> What you need to do: Where does the string "unlike" occur in the records? Copy each line that holds it.

Collected data entries
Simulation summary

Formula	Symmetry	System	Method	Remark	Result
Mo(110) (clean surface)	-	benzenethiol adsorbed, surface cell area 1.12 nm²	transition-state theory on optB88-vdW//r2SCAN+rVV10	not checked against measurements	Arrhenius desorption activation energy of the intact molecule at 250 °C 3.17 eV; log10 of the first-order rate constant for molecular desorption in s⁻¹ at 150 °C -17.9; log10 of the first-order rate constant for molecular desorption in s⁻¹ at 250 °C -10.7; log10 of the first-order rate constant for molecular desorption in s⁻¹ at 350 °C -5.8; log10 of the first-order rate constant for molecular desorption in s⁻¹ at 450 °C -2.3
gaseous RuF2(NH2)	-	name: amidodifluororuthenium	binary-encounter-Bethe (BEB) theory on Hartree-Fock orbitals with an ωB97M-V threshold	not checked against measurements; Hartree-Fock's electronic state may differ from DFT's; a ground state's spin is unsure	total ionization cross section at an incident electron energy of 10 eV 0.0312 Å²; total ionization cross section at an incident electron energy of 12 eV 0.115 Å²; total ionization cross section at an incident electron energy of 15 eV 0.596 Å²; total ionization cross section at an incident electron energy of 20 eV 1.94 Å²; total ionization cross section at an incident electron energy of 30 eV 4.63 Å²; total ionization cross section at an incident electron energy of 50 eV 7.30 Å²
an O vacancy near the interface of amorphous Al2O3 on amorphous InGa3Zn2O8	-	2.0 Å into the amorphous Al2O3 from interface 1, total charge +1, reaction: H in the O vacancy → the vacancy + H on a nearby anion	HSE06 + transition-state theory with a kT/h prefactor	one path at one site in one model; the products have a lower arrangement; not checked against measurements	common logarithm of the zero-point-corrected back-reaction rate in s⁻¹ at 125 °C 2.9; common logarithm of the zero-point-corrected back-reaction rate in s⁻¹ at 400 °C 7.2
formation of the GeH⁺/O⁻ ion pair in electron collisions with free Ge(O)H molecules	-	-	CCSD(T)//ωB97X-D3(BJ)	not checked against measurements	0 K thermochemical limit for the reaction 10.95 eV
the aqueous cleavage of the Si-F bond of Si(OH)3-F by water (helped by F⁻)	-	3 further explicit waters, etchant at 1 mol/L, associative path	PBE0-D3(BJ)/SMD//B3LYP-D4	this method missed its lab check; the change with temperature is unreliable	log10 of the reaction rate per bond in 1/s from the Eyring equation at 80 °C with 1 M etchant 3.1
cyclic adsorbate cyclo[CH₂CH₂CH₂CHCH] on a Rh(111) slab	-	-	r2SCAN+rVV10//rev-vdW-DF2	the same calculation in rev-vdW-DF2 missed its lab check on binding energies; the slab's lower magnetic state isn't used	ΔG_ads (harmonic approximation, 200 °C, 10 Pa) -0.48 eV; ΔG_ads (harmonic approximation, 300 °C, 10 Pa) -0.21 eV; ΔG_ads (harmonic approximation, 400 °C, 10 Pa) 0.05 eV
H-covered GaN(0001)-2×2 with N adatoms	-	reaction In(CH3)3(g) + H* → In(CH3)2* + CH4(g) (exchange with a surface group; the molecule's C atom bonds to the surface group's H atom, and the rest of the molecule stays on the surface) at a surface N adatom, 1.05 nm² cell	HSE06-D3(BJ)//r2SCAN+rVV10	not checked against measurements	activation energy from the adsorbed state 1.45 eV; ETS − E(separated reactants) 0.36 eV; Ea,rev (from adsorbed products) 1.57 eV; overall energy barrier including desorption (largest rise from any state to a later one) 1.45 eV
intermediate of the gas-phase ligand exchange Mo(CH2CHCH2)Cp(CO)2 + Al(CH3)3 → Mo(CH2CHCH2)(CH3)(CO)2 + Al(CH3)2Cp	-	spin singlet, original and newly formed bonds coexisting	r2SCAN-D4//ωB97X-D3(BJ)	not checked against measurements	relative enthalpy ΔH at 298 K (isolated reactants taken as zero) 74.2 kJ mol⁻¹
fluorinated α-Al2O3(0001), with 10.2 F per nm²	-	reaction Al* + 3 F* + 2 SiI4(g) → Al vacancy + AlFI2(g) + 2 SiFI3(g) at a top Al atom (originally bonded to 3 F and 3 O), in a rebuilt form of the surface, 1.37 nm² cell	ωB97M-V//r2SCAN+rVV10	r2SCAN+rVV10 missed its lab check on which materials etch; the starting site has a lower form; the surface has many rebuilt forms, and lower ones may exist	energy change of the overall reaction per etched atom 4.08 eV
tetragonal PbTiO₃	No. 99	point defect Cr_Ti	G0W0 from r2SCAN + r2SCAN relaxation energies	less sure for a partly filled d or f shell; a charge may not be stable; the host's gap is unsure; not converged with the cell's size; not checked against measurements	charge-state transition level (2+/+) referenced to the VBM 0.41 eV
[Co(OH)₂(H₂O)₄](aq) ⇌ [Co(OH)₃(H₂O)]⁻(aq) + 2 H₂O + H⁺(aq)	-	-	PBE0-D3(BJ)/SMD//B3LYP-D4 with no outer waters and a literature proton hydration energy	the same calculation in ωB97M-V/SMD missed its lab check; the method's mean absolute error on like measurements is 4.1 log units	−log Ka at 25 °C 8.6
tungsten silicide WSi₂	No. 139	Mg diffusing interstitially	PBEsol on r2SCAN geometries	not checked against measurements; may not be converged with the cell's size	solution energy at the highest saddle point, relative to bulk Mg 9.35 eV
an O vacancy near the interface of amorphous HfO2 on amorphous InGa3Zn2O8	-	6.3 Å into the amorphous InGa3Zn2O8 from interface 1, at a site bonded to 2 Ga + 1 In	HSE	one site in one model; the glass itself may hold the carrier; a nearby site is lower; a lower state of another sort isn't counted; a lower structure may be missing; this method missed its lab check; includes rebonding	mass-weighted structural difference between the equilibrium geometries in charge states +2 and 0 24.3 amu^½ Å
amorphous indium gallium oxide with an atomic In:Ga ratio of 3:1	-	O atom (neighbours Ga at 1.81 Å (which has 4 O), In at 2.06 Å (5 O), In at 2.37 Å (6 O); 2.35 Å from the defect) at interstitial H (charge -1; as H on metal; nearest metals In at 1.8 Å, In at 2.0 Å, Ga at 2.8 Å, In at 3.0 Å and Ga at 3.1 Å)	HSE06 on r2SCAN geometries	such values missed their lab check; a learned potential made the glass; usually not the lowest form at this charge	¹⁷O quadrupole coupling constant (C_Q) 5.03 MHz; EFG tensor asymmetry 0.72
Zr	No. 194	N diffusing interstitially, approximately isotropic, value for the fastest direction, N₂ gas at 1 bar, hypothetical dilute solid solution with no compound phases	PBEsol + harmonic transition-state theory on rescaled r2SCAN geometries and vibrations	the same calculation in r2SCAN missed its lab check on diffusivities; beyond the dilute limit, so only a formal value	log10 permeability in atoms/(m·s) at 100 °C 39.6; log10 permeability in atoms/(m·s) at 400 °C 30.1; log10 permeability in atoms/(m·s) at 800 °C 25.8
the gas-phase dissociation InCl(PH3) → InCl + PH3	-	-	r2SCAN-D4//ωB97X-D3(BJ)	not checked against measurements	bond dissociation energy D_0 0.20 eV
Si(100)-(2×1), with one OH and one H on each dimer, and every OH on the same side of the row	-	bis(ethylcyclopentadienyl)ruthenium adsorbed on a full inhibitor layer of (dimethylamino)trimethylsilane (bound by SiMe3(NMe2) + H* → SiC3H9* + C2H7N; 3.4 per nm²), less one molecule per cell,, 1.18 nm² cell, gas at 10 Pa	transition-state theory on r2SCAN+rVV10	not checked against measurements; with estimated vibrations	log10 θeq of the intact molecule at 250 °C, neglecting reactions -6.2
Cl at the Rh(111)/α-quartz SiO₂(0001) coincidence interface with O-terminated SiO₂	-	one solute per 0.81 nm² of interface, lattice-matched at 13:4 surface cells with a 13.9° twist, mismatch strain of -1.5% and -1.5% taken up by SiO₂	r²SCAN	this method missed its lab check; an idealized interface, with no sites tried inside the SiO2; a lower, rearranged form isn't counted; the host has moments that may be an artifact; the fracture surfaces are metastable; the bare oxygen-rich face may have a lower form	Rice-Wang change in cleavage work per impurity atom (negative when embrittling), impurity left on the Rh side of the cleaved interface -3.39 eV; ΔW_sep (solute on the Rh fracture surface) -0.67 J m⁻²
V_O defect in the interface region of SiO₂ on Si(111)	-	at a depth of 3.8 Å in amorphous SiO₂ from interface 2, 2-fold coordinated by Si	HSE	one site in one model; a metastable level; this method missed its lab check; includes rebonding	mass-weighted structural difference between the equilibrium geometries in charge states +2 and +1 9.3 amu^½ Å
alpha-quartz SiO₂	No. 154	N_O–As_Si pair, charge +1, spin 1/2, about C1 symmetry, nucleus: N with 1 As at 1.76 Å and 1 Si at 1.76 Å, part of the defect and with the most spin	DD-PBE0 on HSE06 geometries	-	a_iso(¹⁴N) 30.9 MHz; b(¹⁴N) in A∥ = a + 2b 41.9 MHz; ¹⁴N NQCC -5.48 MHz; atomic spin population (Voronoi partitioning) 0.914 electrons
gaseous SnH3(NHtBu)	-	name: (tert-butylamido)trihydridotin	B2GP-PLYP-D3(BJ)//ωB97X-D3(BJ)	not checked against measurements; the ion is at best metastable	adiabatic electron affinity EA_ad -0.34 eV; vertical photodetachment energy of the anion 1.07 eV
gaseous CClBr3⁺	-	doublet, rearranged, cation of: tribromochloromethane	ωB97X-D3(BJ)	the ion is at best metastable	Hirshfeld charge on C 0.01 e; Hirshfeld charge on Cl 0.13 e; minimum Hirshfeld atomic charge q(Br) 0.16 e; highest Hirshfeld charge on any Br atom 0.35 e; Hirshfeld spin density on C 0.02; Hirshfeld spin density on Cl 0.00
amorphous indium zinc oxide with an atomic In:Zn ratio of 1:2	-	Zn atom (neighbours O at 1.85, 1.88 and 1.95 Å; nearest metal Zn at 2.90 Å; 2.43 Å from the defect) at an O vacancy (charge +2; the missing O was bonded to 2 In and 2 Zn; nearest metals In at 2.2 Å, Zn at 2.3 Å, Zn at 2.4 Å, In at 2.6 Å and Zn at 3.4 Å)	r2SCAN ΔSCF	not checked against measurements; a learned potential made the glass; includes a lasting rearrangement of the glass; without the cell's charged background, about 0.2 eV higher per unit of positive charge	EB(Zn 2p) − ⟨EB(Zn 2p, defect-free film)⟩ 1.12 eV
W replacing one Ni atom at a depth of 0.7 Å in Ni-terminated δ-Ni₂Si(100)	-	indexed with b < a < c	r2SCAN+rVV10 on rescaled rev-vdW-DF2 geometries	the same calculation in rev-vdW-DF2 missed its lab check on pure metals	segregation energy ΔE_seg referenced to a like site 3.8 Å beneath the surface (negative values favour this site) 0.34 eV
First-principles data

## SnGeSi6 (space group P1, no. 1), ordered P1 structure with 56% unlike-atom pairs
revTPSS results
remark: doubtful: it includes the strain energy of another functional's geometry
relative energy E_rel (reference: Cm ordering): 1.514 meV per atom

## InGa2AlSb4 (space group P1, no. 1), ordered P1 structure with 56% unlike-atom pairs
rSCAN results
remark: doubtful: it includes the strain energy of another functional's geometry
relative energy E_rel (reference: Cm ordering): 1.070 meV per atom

> Answer section:
## SnGeSi6 (space group P1, no. 1), ordered P1 structure with 56% unlike-atom pairs
## InGa2AlSb4 (space group P1, no. 1), ordered P1 structure with 56% unlike-atom pairs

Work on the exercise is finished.